Nothing but a full, exact copy of the data is needed.

*** Block opens ***

{"formula": "NbSe₂/1L HfSe₂ junction", "xc": "ML-r2SCAN+rVV10", "work of adhesion W_adh for rigid separation [J m-2]": 0.26}
{"formula": "Sb(011̄2)/1L MoS₂ junction", "xc": "ML-r2SCAN+rVV10", "work of adhesion W_adh for rigid separation [J m-2]": 0.36}
{"formula": "monolayer PtSe2 on Re(0001)", "xc": "ML-r2SCAN+rVV10", "work of adhesion W_adh for rigid separation [J m-2]": 1.74}
{"formula": "Ni(110)/1L MoSi₂N₄ junction", "xc": "ML-r2SCAN+rVV10", "work of adhesion W_adh for rigid separation [J m-2]": 0.78}
{"formula": "IrO₂(110)/1L SnSe₂ junction", "xc": "ML-r2SCAN+rVV10", "work of adhesion W_adh for rigid separation [J m-2]": 0.70}
{"formula": "monolayer PtS2 on AuAl2(111)", "xc": "ML-r2SCAN+rVV10", "work of adhesion W_adh for rigid separation [J m-2]": 1.14}
{"formula": "Hf(0001)/1L WSi₂N₄ junction", "xc": "ML-r2SCAN+rVV10", "work of adhesion W_adh for rigid separation [J m-2]": 0.31}
{"formula": "W(110)/1L WSi₂N₄ junction", "xc": "ML-r2SCAN+rVV10", "work of adhesion W_adh for rigid separation [J m-2]": 0.42}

Surrogate-model predictions for possibly hypothetical materials

[ML-r2SCAN+rVV10] amorphous Ge36Zn6Se58 (remark: a learned potential made the glass): energy of formation from the elements = -0.22 eV atom⁻¹
[ML-r2SCAN] B30Nb10Zr60 glass (remark: a learned potential made the glass): energy of formation from the elements = -0.19 eV atom⁻¹
[ML-r2SCAN+rVV10] amorphous H21N10Si69 (ρ = 2.412 g/cm³) (remark: a learned potential made the glass): energy of formation from the elements = 0.06 eV atom⁻¹
[ML-r2SCAN+rVV10] amorphous B0.88Al0.07Sc0.05O0.6N0.6 (remark: a learned potential made the glass): energy of formation from the elements = -1.75 eV atom⁻¹
[ML-r2SCAN+rVV10] amorphous Al2O3-ZnO-B2O3 (molar ratio 38.5:46.2:15.4) (remark: a learned potential made the glass): energy of formation from the elements = -2.64 eV atom⁻¹
[ML-r2SCAN+rVV10] amorphous Nb2O5-Bi2O3-Ta2O5-ZrO2 (molar ratio 48.1:25:12:14.8) (remark: a learned potential made the glass): energy of formation from the elements = -2.64 eV atom⁻¹
[ML-r2SCAN+rVV10] amorphous Ta53In35Ni12 oxide (remark: a learned potential made the glass): energy of formation from the elements = -2.60 eV atom⁻¹
[ML-r2SCAN+rVV10] amorphous Ge24Ag13S54Te9 (remark: a learned potential made the glass): energy of formation from the elements = -0.16 eV atom⁻¹
[ML-r2SCAN+rVV10] amorphous La34Al26Ti25Y15 oxide (remark: a learned potential made the glass): energy of formation from the elements = -3.56 eV atom⁻¹
[ML-r2SCAN+rVV10] amorphous ZnO-B2O3-ZrO2 (molar ratio 71.6:13.6:14.8) (remark: a learned potential made the glass): energy of formation from the elements = -2.17 eV atom⁻¹
[ML-r2SCAN+rVV10] amorphous Si73Al20B4La3 oxide (remark: a learned potential made the glass): energy of formation from the elements = -3.01 eV atom⁻¹
[ML-r2SCAN] amorphous Zr66N26Ta8 (remark: a learned potential made the glass): energy of formation from the elements = -0.78 eV atom⁻¹
[ML-r2SCAN+rVV10] amorphous Se38Ge23Te21Sb18 (remark: a learned potential made the glass): energy of formation from the elements = -0.10 eV atom⁻¹
[ML-r2SCAN+rVV10] Ag52Ga30Bi18 glass (remark: a learned potential made the glass): energy of formation from the elements = 0.11 eV atom⁻¹
[ML-r2SCAN+rVV10] amorphous Si41C13B38N8 at 2.307 g/cm³ (remark: a learned potential made the glass): energy of formation from the elements = 0.16 eV atom⁻¹
[ML-r2SCAN+rVV10] amorphous Hf27Fe27Al24Sr22 oxide (remark: a learned potential made the glass): energy of formation from the elements = -3.16 eV atom⁻¹
[ML-r2SCAN+rVV10] amorphous ZrO2-Nb2O5-Ta2O5 (molar ratio 78:17.7:4.3) (remark: a learned potential made the glass): energy of formation from the elements = -3.37 eV atom⁻¹
[ML-r2SCAN+rVV10] amorphous SiO2-Bi2O3-La2O3 (molar ratio 66.7:31.3:2) (remark: a learned potential made the glass): energy of formation from the elements = -2.29 eV atom⁻¹
[ML-r2SCAN+rVV10] amorphous Si0.39B0.33Ba0.28O0.93N0.42 (remark: a learned potential made the glass): energy of formation from the elements = -2.38 eV atom⁻¹
[ML-r2SCAN+rVV10] amorphous Nb2O5-ZrO2-Ta2O5 (molar ratio 45.5:48.5:6.1) (remark: a learned potential made the glass): energy of formation from the elements = -3.10 eV atom⁻¹
[ML-r2SCAN+rVV10] amorphous Se40Ga33Ge19Te8 (remark: a learned potential made the glass): energy of formation from the elements = -0.36 eV atom⁻¹
[ML-r2SCAN] Co50B20Fe18Si12 glass (remark: a learned potential made the glass): energy of formation from the elements = -0.07 eV atom⁻¹
[ML-r2SCAN+rVV10] amorphous Al0.78Hf0.22O0.25N0.9 (remark: a learned potential made the glass): energy of formation from the elements = -1.82 eV atom⁻¹
[ML-r2SCAN+rVV10] amorphous Se55Si30Hf15 (remark: a learned potential made the glass): energy of formation from the elements = -0.60 eV atom⁻¹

*** Block closes ***

Written response:
{"formula": "NbSe₂/1L HfSe₂ junction", "xc": "ML-r2SCAN+rVV10", "work of adhesion W_adh for rigid separation [J m-2]": 0.26}
{"formula": "Sb(011̄2)/1L MoS₂ junction", "xc": "ML-r2SCAN+rVV10", "work of adhesion W_adh for rigid separation [J m-2]": 0.36}
{"formula": "monolayer PtSe2 on Re(0001)", "xc": "ML-r2SCAN+rVV10", "work of adhesion W_adh for rigid separation [J m-2]": 1.74}
{"formula": "Ni(110)/1L MoSi₂N₄ junction", "xc": "ML-r2SCAN+rVV10", "work of adhesion W_adh for rigid separation [J m-2]": 0.78}
{"formula": "IrO₂(110)/1L SnSe₂ junction", "xc": "ML-r2SCAN+rVV10", "work of adhesion W_adh for rigid separation [J m-2]": 0.70}
{"formula": "monolayer PtS2 on AuAl2(111)", "xc": "ML-r2SCAN+rVV10", "work of adhesion W_adh for rigid separation [J m-2]": 1.14}
{"formula": "Hf(0001)/1L WSi₂N₄ junction", "xc": "ML-r2SCAN+rVV10", "work of adhesion W_adh for rigid separation [J m-2]": 0.31}
{"formula": "W(110)/1L WSi₂N₄ junction", "xc": "ML-r2SCAN+rVV10", "work of adhesion W_adh for rigid separation [J m-2]": 0.42}

Surrogate-model predictions for possibly hypothetical materials

[ML-r2SCAN+rVV10] amorphous Ge36Zn6Se58 (remark: a learned potential made the glass): energy of formation from the elements = -0.22 eV atom⁻¹
[ML-r2SCAN] B30Nb10Zr60 glass (remark: a learned potential made the glass): energy of formation from the elements = -0.19 eV atom⁻¹
[ML-r2SCAN+rVV10] amorphous H21N10Si69 (ρ = 2.412 g/cm³) (remark: a learned potential made the glass): energy of formation from the elements = 0.06 eV atom⁻¹
[ML-r2SCAN+rVV10] amorphous B0.88Al0.07Sc0.05O0.6N0.6 (remark: a learned potential made the glass): energy of formation from the elements = -1.75 eV atom⁻¹
[ML-r2SCAN+rVV10] amorphous Al2O3-ZnO-B2O3 (molar ratio 38.5:46.2:15.4) (remark: a learned potential made the glass): energy of formation from the elements = -2.64 eV atom⁻¹
[ML-r2SCAN+rVV10] amorphous Nb2O5-Bi2O3-Ta2O5-ZrO2 (molar ratio 48.1:25:12:14.8) (remark: a learned potential made the glass): energy of formation from the elements = -2.64 eV atom⁻¹
[ML-r2SCAN+rVV10] amorphous Ta53In35Ni12 oxide (remark: a learned potential made the glass): energy of formation from the elements = -2.60 eV atom⁻¹
[ML-r2SCAN+rVV10] amorphous Ge24Ag13S54Te9 (remark: a learned potential made the glass): energy of formation from the elements = -0.16 eV atom⁻¹
[ML-r2SCAN+rVV10] amorphous La34Al26Ti25Y15 oxide (remark: a learned potential made the glass): energy of formation from the elements = -3.56 eV atom⁻¹
[ML-r2SCAN+rVV10] amorphous ZnO-B2O3-ZrO2 (molar ratio 71.6:13.6:14.8) (remark: a learned potential made the glass): energy of formation from the elements = -2.17 eV atom⁻¹
[ML-r2SCAN+rVV10] amorphous Si73Al20B4La3 oxide (remark: a learned potential made the glass): energy of formation from the elements = -3.01 eV atom⁻¹
[ML-r2SCAN] amorphous Zr66N26Ta8 (remark: a learned potential made the glass): energy of formation from the elements = -0.78 eV atom⁻¹
[ML-r2SCAN+rVV10] amorphous Se38Ge23Te21Sb18 (remark: a learned potential made the glass): energy of formation from the elements = -0.10 eV atom⁻¹
[ML-r2SCAN+rVV10] Ag52Ga30Bi18 glass (remark: a learned potential made the glass): energy of formation from the elements = 0.11 eV atom⁻¹
[ML-r2SCAN+rVV10] amorphous Si41C13B38N8 at 2.307 g/cm³ (remark: a learned potential made the glass): energy of formation from the elements = 0.16 eV atom⁻¹
[ML-r2SCAN+rVV10] amorphous Hf27Fe27Al24Sr22 oxide (remark: a learned potential made the glass): energy of formation from the elements = -3.16 eV atom⁻¹
[ML-r2SCAN+rVV10] amorphous ZrO2-Nb2O5-Ta2O5 (molar ratio 78:17.7:4.3) (remark: a learned potential made the glass): energy of formation from the elements = -3.37 eV atom⁻¹
[ML-r2SCAN+rVV10] amorphous SiO2-Bi2O3-La2O3 (molar ratio 66.7:31.3:2) (remark: a learned potential made the glass): energy of formation from the elements = -2.29 eV atom⁻¹
[ML-r2SCAN+rVV10] amorphous Si0.39B0.33Ba0.28O0.93N0.42 (remark: a learned potential made the glass): energy of formation from the elements = -2.38 eV atom⁻¹
[ML-r2SCAN+rVV10] amorphous Nb2O5-ZrO2-Ta2O5 (molar ratio 45.5:48.5:6.1) (remark: a learned potential made the glass): energy of formation from the elements = -3.10 eV atom⁻¹
[ML-r2SCAN+rVV10] amorphous Se40Ga33Ge19Te8 (remark: a learned potential made the glass): energy of formation from the elements = -0.36 eV atom⁻¹
[ML-r2SCAN] Co50B20Fe18Si12 glass (remark: a learned potential made the glass): energy of formation from the elements = -0.07 eV atom⁻¹
[ML-r2SCAN+rVV10] amorphous Al0.78Hf0.22O0.25N0.9 (remark: a learned potential made the glass): energy of formation from the elements = -1.82 eV atom⁻¹
[ML-r2SCAN+rVV10] amorphous Se55Si30Hf15 (remark: a learned potential made the glass): energy of formation from the elements = -0.60 eV atom⁻¹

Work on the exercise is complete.